__Exercise brief__:
Compute how many lines in the entries below contain "atom", and output nothing but the number.

[[ Exercise inputs open ]]

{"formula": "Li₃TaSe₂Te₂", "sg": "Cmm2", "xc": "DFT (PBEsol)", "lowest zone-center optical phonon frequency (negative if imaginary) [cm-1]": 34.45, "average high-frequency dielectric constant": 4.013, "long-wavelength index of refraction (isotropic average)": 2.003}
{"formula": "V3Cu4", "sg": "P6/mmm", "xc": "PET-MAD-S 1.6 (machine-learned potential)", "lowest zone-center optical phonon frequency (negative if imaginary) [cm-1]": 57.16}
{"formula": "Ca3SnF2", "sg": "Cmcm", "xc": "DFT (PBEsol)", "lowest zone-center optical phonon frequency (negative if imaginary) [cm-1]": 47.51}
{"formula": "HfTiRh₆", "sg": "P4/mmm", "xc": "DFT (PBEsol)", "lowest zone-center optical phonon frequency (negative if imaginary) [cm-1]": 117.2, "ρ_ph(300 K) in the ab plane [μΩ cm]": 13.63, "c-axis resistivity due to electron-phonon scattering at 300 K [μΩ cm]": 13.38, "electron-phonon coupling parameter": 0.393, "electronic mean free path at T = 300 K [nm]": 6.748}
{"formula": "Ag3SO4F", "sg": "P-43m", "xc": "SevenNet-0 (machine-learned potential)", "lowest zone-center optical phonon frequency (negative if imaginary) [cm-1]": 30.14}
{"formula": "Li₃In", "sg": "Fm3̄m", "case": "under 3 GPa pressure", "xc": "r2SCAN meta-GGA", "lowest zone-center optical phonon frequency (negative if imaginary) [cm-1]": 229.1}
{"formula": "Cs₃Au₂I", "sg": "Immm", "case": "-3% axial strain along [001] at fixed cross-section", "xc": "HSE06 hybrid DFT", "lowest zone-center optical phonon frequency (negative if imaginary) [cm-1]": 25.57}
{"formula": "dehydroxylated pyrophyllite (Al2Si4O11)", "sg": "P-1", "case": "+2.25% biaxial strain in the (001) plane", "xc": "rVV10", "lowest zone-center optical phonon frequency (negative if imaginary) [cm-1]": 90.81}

[[ Exercise inputs closed ]]
[[ Exercise inputs open ]]

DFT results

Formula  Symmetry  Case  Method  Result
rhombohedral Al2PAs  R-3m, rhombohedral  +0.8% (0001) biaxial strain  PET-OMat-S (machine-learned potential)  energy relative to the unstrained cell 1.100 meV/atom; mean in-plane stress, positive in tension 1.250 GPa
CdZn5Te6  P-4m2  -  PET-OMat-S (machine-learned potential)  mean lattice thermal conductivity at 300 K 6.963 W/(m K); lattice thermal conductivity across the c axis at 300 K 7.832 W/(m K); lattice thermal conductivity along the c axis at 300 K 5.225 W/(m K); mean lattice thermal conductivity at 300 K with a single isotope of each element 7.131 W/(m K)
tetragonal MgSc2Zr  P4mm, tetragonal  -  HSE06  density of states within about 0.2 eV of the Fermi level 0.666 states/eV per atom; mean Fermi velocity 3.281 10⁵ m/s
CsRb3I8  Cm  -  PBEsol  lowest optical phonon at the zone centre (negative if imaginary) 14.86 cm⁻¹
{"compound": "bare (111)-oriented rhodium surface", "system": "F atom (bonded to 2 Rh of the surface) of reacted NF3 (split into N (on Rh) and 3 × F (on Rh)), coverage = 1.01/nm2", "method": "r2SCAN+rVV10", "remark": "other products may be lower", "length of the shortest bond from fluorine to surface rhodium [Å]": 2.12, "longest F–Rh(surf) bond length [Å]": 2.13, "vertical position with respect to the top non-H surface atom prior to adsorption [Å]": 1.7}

[[ Exercise inputs closed ]]

__Task answer__:
3